▸ **TASK TO COMPLETE**
The expected output is the complete listing, copied exactly.

▸ **DATA SHOWN**

| Formula | Space group | System | Functional | Remark | Mean shielding of ²⁹Si [ppm] |
|---|---|---|---|---|---|
| Cu₂RbSiS₂F₃ | P-4, No. 81 | element: Si | DFT-PBEsol | with PBEsol standing in | 358 |
| Cu₄Si₅S₈ | I-4, No. 82 | - | DFT-PBEsol | with PBEsol standing in | 312 |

▸ **TASK RESULT**
| Formula | Space group | System | Functional | Remark | Mean shielding of ²⁹Si [ppm] |
|---|---|---|---|---|---|
| Cu₂RbSiS₂F₃ | P-4, No. 81 | element: Si | DFT-PBEsol | with PBEsol standing in | 358 |
| Cu₄Si₅S₈ | I-4, No. 82 | - | DFT-PBEsol | with PBEsol standing in | 312 |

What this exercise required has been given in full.